Using the data below, return the stretch from the line that contains "With optB88-vdW//r2SCAN+rVV10, we" through the line that contains "With DFT-r2SCAN, we", both included, exactly as it stands and nothing beyond it.

START Data to process

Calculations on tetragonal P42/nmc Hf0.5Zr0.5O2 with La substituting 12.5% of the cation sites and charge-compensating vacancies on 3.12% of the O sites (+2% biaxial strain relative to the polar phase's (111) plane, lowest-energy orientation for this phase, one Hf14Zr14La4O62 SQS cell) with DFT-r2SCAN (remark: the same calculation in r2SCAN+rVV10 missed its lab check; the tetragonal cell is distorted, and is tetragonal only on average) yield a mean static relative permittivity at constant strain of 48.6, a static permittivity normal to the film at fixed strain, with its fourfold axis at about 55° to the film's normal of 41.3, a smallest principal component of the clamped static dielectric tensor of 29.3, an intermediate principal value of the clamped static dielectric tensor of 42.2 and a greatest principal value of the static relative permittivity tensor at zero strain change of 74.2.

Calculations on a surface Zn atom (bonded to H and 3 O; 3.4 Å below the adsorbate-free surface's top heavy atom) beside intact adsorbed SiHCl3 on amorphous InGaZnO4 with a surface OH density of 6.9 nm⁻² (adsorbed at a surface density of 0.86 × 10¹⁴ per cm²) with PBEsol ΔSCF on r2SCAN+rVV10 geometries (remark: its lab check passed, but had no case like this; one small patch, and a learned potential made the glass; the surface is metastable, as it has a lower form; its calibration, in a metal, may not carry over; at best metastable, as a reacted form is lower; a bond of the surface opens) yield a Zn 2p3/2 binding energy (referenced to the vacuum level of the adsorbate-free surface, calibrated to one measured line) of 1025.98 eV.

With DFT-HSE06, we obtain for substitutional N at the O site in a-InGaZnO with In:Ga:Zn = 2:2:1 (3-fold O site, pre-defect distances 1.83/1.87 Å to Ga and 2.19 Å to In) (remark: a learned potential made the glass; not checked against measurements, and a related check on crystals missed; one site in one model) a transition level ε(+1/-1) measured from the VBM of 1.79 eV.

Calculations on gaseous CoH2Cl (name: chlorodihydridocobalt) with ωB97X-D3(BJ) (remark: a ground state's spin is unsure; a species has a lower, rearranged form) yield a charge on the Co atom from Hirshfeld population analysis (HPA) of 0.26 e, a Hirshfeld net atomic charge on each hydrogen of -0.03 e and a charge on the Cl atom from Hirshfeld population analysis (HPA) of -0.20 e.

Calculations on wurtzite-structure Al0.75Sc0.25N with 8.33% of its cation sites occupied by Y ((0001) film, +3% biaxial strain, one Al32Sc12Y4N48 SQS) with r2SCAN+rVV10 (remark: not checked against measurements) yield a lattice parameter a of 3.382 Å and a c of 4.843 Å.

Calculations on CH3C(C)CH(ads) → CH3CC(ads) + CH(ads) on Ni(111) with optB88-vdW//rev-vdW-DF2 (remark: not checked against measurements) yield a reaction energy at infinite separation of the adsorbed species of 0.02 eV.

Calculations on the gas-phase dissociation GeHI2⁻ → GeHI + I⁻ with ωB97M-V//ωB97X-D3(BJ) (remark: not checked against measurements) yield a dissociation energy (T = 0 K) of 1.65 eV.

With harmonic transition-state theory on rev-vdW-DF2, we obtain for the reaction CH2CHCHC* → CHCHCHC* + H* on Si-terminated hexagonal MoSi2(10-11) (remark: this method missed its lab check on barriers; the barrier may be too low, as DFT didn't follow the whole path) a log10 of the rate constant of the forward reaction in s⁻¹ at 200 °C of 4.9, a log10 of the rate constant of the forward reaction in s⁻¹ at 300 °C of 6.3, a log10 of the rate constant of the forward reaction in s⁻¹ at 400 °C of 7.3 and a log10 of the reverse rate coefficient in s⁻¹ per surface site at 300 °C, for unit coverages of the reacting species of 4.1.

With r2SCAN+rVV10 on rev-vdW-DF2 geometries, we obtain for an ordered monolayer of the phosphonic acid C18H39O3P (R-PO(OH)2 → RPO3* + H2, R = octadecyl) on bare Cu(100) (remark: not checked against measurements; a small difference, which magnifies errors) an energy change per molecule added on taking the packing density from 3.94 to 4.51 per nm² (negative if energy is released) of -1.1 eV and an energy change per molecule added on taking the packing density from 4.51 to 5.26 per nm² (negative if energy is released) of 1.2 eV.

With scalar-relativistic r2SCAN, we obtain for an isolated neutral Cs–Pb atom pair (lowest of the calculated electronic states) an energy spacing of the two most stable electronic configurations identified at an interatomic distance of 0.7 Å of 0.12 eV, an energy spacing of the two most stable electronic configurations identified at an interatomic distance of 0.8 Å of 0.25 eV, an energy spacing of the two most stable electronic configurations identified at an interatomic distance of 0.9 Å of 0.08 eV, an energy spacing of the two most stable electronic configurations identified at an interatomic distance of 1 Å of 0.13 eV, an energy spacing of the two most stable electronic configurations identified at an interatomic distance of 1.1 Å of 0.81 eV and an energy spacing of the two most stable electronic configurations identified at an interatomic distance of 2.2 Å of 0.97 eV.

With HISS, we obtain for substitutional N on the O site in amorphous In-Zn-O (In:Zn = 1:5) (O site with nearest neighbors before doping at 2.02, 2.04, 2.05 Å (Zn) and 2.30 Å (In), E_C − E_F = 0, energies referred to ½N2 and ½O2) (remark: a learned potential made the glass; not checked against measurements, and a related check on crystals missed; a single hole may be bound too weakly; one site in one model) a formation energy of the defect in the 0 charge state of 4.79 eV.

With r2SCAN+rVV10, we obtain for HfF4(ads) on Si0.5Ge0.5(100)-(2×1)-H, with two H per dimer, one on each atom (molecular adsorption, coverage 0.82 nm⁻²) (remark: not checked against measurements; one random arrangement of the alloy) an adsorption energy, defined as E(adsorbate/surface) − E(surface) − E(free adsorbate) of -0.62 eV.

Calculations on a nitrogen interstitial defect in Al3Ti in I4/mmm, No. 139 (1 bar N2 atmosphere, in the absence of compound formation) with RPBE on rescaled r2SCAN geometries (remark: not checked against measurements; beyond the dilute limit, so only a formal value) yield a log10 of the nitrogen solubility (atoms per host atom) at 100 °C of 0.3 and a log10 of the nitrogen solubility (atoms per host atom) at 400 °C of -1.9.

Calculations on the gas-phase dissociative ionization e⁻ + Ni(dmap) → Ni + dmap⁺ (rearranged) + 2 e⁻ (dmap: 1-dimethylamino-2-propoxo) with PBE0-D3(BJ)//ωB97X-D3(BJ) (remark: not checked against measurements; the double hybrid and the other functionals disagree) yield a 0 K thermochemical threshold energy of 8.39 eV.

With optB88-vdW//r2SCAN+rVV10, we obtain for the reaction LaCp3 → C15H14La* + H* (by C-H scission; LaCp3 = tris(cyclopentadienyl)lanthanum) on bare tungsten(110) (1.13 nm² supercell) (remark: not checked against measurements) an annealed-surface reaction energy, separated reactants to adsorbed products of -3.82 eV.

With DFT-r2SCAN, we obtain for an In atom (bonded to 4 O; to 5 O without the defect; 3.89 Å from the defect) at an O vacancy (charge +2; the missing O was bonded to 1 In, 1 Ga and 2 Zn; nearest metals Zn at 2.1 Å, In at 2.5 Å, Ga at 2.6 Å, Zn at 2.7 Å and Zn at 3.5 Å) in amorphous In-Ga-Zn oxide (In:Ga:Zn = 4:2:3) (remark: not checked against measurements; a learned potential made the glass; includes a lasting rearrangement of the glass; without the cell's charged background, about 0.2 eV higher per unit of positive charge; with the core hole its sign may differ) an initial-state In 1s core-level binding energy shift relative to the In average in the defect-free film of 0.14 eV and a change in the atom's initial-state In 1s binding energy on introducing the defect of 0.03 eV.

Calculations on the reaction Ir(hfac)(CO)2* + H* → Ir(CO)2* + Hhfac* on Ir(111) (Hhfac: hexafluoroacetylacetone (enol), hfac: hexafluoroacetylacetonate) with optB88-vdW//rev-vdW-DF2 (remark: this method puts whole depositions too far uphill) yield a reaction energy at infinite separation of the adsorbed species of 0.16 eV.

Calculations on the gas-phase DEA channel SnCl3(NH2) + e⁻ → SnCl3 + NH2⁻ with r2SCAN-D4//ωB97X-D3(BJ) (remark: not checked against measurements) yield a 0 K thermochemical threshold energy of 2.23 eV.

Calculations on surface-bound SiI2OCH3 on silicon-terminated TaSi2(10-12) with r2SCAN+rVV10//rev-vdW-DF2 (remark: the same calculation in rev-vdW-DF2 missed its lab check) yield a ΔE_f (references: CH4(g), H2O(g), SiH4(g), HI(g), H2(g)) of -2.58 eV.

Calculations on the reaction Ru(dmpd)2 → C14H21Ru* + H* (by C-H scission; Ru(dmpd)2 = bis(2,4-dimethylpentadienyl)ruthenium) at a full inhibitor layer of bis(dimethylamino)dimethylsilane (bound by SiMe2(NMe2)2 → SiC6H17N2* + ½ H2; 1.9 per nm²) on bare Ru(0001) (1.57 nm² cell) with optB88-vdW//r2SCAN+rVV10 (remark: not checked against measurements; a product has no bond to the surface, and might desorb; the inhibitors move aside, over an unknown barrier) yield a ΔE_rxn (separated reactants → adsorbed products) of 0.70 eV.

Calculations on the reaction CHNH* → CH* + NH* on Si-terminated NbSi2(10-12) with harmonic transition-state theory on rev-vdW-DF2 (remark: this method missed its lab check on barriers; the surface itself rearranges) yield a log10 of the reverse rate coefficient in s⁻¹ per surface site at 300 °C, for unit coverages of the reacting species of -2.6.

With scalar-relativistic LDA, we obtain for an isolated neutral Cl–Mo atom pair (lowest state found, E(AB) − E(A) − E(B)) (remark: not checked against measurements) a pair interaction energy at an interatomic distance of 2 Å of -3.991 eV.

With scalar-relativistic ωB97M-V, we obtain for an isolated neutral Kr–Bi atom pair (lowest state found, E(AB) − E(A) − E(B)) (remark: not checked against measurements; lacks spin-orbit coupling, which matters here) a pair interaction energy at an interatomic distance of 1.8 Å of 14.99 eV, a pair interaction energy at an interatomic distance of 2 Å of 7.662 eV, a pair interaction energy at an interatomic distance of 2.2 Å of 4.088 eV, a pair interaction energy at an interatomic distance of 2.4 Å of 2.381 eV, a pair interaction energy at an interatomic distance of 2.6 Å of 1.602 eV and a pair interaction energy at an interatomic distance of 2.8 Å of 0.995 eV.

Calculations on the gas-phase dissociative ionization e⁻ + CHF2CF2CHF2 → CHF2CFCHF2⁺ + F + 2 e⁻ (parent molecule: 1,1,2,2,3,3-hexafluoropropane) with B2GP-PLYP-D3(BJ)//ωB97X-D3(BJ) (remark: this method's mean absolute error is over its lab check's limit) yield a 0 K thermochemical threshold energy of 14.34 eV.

END Data to process

• **Task solution**:
With optB88-vdW//r2SCAN+rVV10, we obtain for the reaction LaCp3 → C15H14La* + H* (by C-H scission; LaCp3 = tris(cyclopentadienyl)lanthanum) on bare tungsten(110) (1.13 nm² supercell) (remark: not checked against measurements) an annealed-surface reaction energy, separated reactants to adsorbed products of -3.82 eV.

With DFT-r2SCAN, we obtain for an In atom (bonded to 4 O; to 5 O without the defect; 3.89 Å from the defect) at an O vacancy (charge +2; the missing O was bonded to 1 In, 1 Ga and 2 Zn; nearest metals Zn at 2.1 Å, In at 2.5 Å, Ga at 2.6 Å, Zn at 2.7 Å and Zn at 3.5 Å) in amorphous In-Ga-Zn oxide (In:Ga:Zn = 4:2:3) (remark: not checked against measurements; a learned potential made the glass; includes a lasting rearrangement of the glass; without the cell's charged background, about 0.2 eV higher per unit of positive charge; with the core hole its sign may differ) an initial-state In 1s core-level binding energy shift relative to the In average in the defect-free film of 0.14 eV and a change in the atom's initial-state In 1s binding energy on introducing the defect of 0.03 eV.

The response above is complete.